**Exercise requirements**. Can you quote the records below in full, word for word?

[[ Excerpted records open ]]

IrPdSb in Pnma by ML-r²SCAN => incompressibility 181 GPa
ordered Mg0.25Hg0.25Cd0.5S in No. 121, v_{Cd}, growth conditions giving the lowest defect formation energy by ML-r²SCAN+rVV10 with HSE06 band edges (remark: further charges may be stable) => formation energy (E_F = E_g/2) 2.2 eV
Ca3HfZr2N6 in No. 12, Fe_{Hf}, growth conditions giving the lowest defect formation energy by ML-r²SCAN with HSE06 band edges (remark: further charges may be stable) => formation energy (E_F = E_g/2) 2.4 eV
YNiBi (110)/Ge2Sb2Te5 (0001) by ML-r²SCAN+rVV10 with HSE06 band edges => valence band discontinuity ΔE_v (positive if higher in YNiBi) 0.4 eV
Mo3Nb on amorphous SiO2 by ML-r²SCAN (remark: a learned potential made the glass; this method failed a lab check) => effective work function (EWF) 4.0 eV
junction between Si1−xGex (x = 0.125) and Si1−xGex (x = 0.3125) on Si(001) by ML-HSE06 + spin-orbit coupling (remark: this method failed a lab check) => valence band discontinuity ΔE_v (positive if higher in Si0.875Ge0.125) -0.2 eV
K2NiO2 in I4/mmm, N on O's site by ML-r²SCAN with HSE06 band edges (remark: further charges may be stable) => trap level E_t − E_v (0/-) 2.8 eV
YIr2/ZnS (001) contact by ML-r²SCAN with HSE06 band edges (remark: this method failed a lab check) => n-type barrier height 0.9 eV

Estimates from a network trained on simulations for materials that may not exist.

Q: What does ML-r2SCAN meta-GGA give for CaAgCuSiTe4 (space group P-1)?
A: The ε<sub>∞</sub> (r2SCAN) is 9.1.

Task: estimate the ML-r2SCAN+rVV10 result for CuPd(110) on titanium disilicide (001) (C49 type) (remark: this method failed a lab check).
Answer: ideal work of separation (W<sub>sep</sub>) 3.78 J/m^2

Q: What does ML-HSE06 with spin–orbit coupling give for the Hg<sub>0.25</sub>Zn<sub>0.75</sub>Te/Cd<sub>0.3125</sub>Hg<sub>0.6875</sub>Te heterojunction grown on CdTe(001) (remark: this method failed a lab check)?
A: The valence band discontinuity ΔE<sub>v</sub> (positive if higher in Hg<sub>0.25</sub>Zn<sub>0.75</sub>Te) is -0.07 eV.

Q: What does ML-r2SCAN meta-GGA give for amorphous Al<sub>0.44</sub>Mg<sub>0.25</sub>Si<sub>0.21</sub>Ti<sub>0.1</sub>O<sub>1.53</sub> (remark: a learned potential made the glass)?
A: The predicted E<sub>gap</sub> (incl. tail states) is 3.35 eV.

Task: estimate the ML-r2SCAN+rVV10 result for bilayer SnTe2 (remark: this method failed a lab check).
Answer: interfacial work of separation 0.323 J/m^2

Task: estimate the ML-r2SCAN meta-GGA result for La2Mn6Co8WN (space group Fm-3).
Answer: bulk elastic modulus 129 GPa

Q: What does ML-r2SCAN meta-GGA give for amorphous SiO<sub>2</sub>/HfO<sub>2</sub> with a mixed-oxide dipole layer (50% Ga, 50% P) (remark: a learned potential made the glass; this method failed a lab check; the HfO2 is largely crystalline)?
A: The threshold voltage shift is -0.155 V.

Task: estimate the ML-r2SCAN with HSE06 band edges result for the silicon(111)/ScIr interface (remark: this method failed a lab check).
Answer: Schottky barrier height for electrons 0.30 eV

Q: What does ML-r2SCAN meta-GGA give for BaNi<sub>5</sub>Sn<sub>2</sub>Pd<sub>4</sub>Rh (space group I4/mmm, no. 139)?
A: The G is 45.3 GPa.

Task: estimate the ML-r2SCAN meta-GGA result for TlAg<sub>2</sub>Ga<sub>3</sub>Al<sub>4</sub>Se<sub>12</sub> (space group P2<sub>1</sub>, no. 4).
Answer: G 16.6 GPa

Q: What does ML-r2SCAN meta-GGA give for the (001) Pr<sub>2</sub>RhN<sub>3</sub> surface (space group Immm, no. 71)?
A: The electron work function is 2.93 eV.

Q: What does ML-r2SCAN meta-GGA give for a neutral N vacancy in Zr4N3 (space group Pm-3m) (N-rich)?
A: The defect formation enthalpy ΔH<sub>f</sub> is 3.35 eV.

Approximate values from a learned model for possibly hypothetical materials (not first-principles results).

ML-r²SCAN+rVV10 gives W$_{18}$CS$_{35}$ (P3m1) a mean κ$_{lat}$ at 300 K with no phonon–isotope scattering (r2SCAN phonon BTE) of 77 W/m-K.
ML-r²SCAN and r²SCAN+rVV10 predicts that InAl$_4$Se$_7$ (Pmn2$_1$) has a static k value of 9.
ML-DFT-HSE06 gives SrCaSbMoO$_6$ (P-1) an estimated band gap of 1.9 eV.
ML-DFT-r2SCAN gives the (210) facet of Ta$_3$PtGa$_2$C (Fd-3m) a WF of 4.2 eV.
ML-DFT-r2SCAN gives the (107) facet of Mn$_4$Au$_5$ (I4/mmm) a WF of 4.5 eV.
ML-DFT-r2SCAN gives a dilute Nb dopant in In (P6$_3$/mmc) a dissolution energy from the elemental solute of 1.4 eV.
ML-r²SCAN+rVV10 predicts that P-62m Pt2Ge(10-10) on R-3m RbTmS2(0001), fit 3 (remark: this method failed a lab check) has a separation work of 0.5 J m-2.
ML-DFT-r2SCAN gives the (210) facet of Sc$_2$TiAg$_9$Au$_3$ (C2) a WF of 4.2 eV.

Task: estimate the ML-DFT-HSE06 result for amorphous Ta58Si29Y13 oxide (remark: a learned potential made the glass).
Answer: predicted gap with tail states 4.88 eV

Task: estimate the ML-r2SCAN+rVV10 result for a-(B0.51La0.49)2O3 (remark: a learned potential made the glass).
Answer: E-modulus 71 GPa

Q: What does ML-DFT-r2SCAN give for the (010) surface of Al5Zr2 in Cmcm?
A: The specific surface energy is 1.46 J m-2.

Task: estimate the ML-r2SCAN with HSE06's shift result for a-Hf-Al-O (cation ratio Hf:Al = 71:29) (remark: a learned potential made the glass; this method failed a lab check).
Answer: predicted optical band gap (Tauc) 5.60 eV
# Machine-learning estimates for possibly hypothetical materials

La2VAu3 (P63/mmc) by ML-r2SCAN meta-GGA → plasma frequency ωp 2.4 eV
Ba4Cu5Sn12Zn15 (21-31) (P-62m) by ML-r2SCAN meta-GGA → E_surf 0.7 J/m²
ordered Ga0.5In0.5Sb (P-4m2), V_Sb defect by ML-r2SCAN+rVV10 with HSE06 band edges (remark: further charges may be stable) → (0/1+) donor level above the valence band 0.3 eV
YV2NbB3 (Cmcm), (100) surface by ML-r2SCAN meta-GGA → vacuum work function 3.5 eV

According to ML-r2SCAN, IrInSn [F-43m] has a plasma frequency of 7.12 eV.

[[ Excerpted records closed ]]

**Answer area**.
IrPdSb in Pnma by ML-r²SCAN => incompressibility 181 GPa
ordered Mg0.25Hg0.25Cd0.5S in No. 121, v_{Cd}, growth conditions giving the lowest defect formation energy by ML-r²SCAN+rVV10 with HSE06 band edges (remark: further charges may be stable) => formation energy (E_F = E_g/2) 2.2 eV
Ca3HfZr2N6 in No. 12, Fe_{Hf}, growth conditions giving the lowest defect formation energy by ML-r²SCAN with HSE06 band edges (remark: further charges may be stable) => formation energy (E_F = E_g/2) 2.4 eV
YNiBi (110)/Ge2Sb2Te5 (0001) by ML-r²SCAN+rVV10 with HSE06 band edges => valence band discontinuity ΔE_v (positive if higher in YNiBi) 0.4 eV
Mo3Nb on amorphous SiO2 by ML-r²SCAN (remark: a learned potential made the glass; this method failed a lab check) => effective work function (EWF) 4.0 eV
junction between Si1−xGex (x = 0.125) and Si1−xGex (x = 0.3125) on Si(001) by ML-HSE06 + spin-orbit coupling (remark: this method failed a lab check) => valence band discontinuity ΔE_v (positive if higher in Si0.875Ge0.125) -0.2 eV
K2NiO2 in I4/mmm, N on O's site by ML-r²SCAN with HSE06 band edges (remark: further charges may be stable) => trap level E_t − E_v (0/-) 2.8 eV
YIr2/ZnS (001) contact by ML-r²SCAN with HSE06 band edges (remark: this method failed a lab check) => n-type barrier height 0.9 eV

Estimates from a network trained on simulations for materials that may not exist.

Q: What does ML-r2SCAN meta-GGA give for CaAgCuSiTe4 (space group P-1)?
A: The ε<sub>∞</sub> (r2SCAN) is 9.1.

Task: estimate the ML-r2SCAN+rVV10 result for CuPd(110) on titanium disilicide (001) (C49 type) (remark: this method failed a lab check).
Answer: ideal work of separation (W<sub>sep</sub>) 3.78 J/m^2

Q: What does ML-HSE06 with spin–orbit coupling give for the Hg<sub>0.25</sub>Zn<sub>0.75</sub>Te/Cd<sub>0.3125</sub>Hg<sub>0.6875</sub>Te heterojunction grown on CdTe(001) (remark: this method failed a lab check)?
A: The valence band discontinuity ΔE<sub>v</sub> (positive if higher in Hg<sub>0.25</sub>Zn<sub>0.75</sub>Te) is -0.07 eV.

Q: What does ML-r2SCAN meta-GGA give for amorphous Al<sub>0.44</sub>Mg<sub>0.25</sub>Si<sub>0.21</sub>Ti<sub>0.1</sub>O<sub>1.53</sub> (remark: a learned potential made the glass)?
A: The predicted E<sub>gap</sub> (incl. tail states) is 3.35 eV.

Task: estimate the ML-r2SCAN+rVV10 result for bilayer SnTe2 (remark: this method failed a lab check).
Answer: interfacial work of separation 0.323 J/m^2

Task: estimate the ML-r2SCAN meta-GGA result for La2Mn6Co8WN (space group Fm-3).
Answer: bulk elastic modulus 129 GPa

Q: What does ML-r2SCAN meta-GGA give for amorphous SiO<sub>2</sub>/HfO<sub>2</sub> with a mixed-oxide dipole layer (50% Ga, 50% P) (remark: a learned potential made the glass; this method failed a lab check; the HfO2 is largely crystalline)?
A: The threshold voltage shift is -0.155 V.

Task: estimate the ML-r2SCAN with HSE06 band edges result for the silicon(111)/ScIr interface (remark: this method failed a lab check).
Answer: Schottky barrier height for electrons 0.30 eV

Q: What does ML-r2SCAN meta-GGA give for BaNi<sub>5</sub>Sn<sub>2</sub>Pd<sub>4</sub>Rh (space group I4/mmm, no. 139)?
A: The G is 45.3 GPa.

Task: estimate the ML-r2SCAN meta-GGA result for TlAg<sub>2</sub>Ga<sub>3</sub>Al<sub>4</sub>Se<sub>12</sub> (space group P2<sub>1</sub>, no. 4).
Answer: G 16.6 GPa

Q: What does ML-r2SCAN meta-GGA give for the (001) Pr<sub>2</sub>RhN<sub>3</sub> surface (space group Immm, no. 71)?
A: The electron work function is 2.93 eV.

Q: What does ML-r2SCAN meta-GGA give for a neutral N vacancy in Zr4N3 (space group Pm-3m) (N-rich)?
A: The defect formation enthalpy ΔH<sub>f</sub> is 3.35 eV.

Approximate values from a learned model for possibly hypothetical materials (not first-principles results).

ML-r²SCAN+rVV10 gives W$_{18}$CS$_{35}$ (P3m1) a mean κ$_{lat}$ at 300 K with no phonon–isotope scattering (r2SCAN phonon BTE) of 77 W/m-K.
ML-r²SCAN and r²SCAN+rVV10 predicts that InAl$_4$Se$_7$ (Pmn2$_1$) has a static k value of 9.
ML-DFT-HSE06 gives SrCaSbMoO$_6$ (P-1) an estimated band gap of 1.9 eV.
ML-DFT-r2SCAN gives the (210) facet of Ta$_3$PtGa$_2$C (Fd-3m) a WF of 4.2 eV.
ML-DFT-r2SCAN gives the (107) facet of Mn$_4$Au$_5$ (I4/mmm) a WF of 4.5 eV.
ML-DFT-r2SCAN gives a dilute Nb dopant in In (P6$_3$/mmc) a dissolution energy from the elemental solute of 1.4 eV.
ML-r²SCAN+rVV10 predicts that P-62m Pt2Ge(10-10) on R-3m RbTmS2(0001), fit 3 (remark: this method failed a lab check) has a separation work of 0.5 J m-2.
ML-DFT-r2SCAN gives the (210) facet of Sc$_2$TiAg$_9$Au$_3$ (C2) a WF of 4.2 eV.

Task: estimate the ML-DFT-HSE06 result for amorphous Ta58Si29Y13 oxide (remark: a learned potential made the glass).
Answer: predicted gap with tail states 4.88 eV

Task: estimate the ML-r2SCAN+rVV10 result for a-(B0.51La0.49)2O3 (remark: a learned potential made the glass).
Answer: E-modulus 71 GPa

Q: What does ML-DFT-r2SCAN give for the (010) surface of Al5Zr2 in Cmcm?
A: The specific surface energy is 1.46 J m-2.

Task: estimate the ML-r2SCAN with HSE06's shift result for a-Hf-Al-O (cation ratio Hf:Al = 71:29) (remark: a learned potential made the glass; this method failed a lab check).
Answer: predicted optical band gap (Tauc) 5.60 eV
# Machine-learning estimates for possibly hypothetical materials

La2VAu3 (P63/mmc) by ML-r2SCAN meta-GGA → plasma frequency ωp 2.4 eV
Ba4Cu5Sn12Zn15 (21-31) (P-62m) by ML-r2SCAN meta-GGA → E_surf 0.7 J/m²
ordered Ga0.5In0.5Sb (P-4m2), V_Sb defect by ML-r2SCAN+rVV10 with HSE06 band edges (remark: further charges may be stable) → (0/1+) donor level above the valence band 0.3 eV
YV2NbB3 (Cmcm), (100) surface by ML-r2SCAN meta-GGA → vacuum work function 3.5 eV

According to ML-r2SCAN, IrInSn [F-43m] has a plasma frequency of 7.12 eV.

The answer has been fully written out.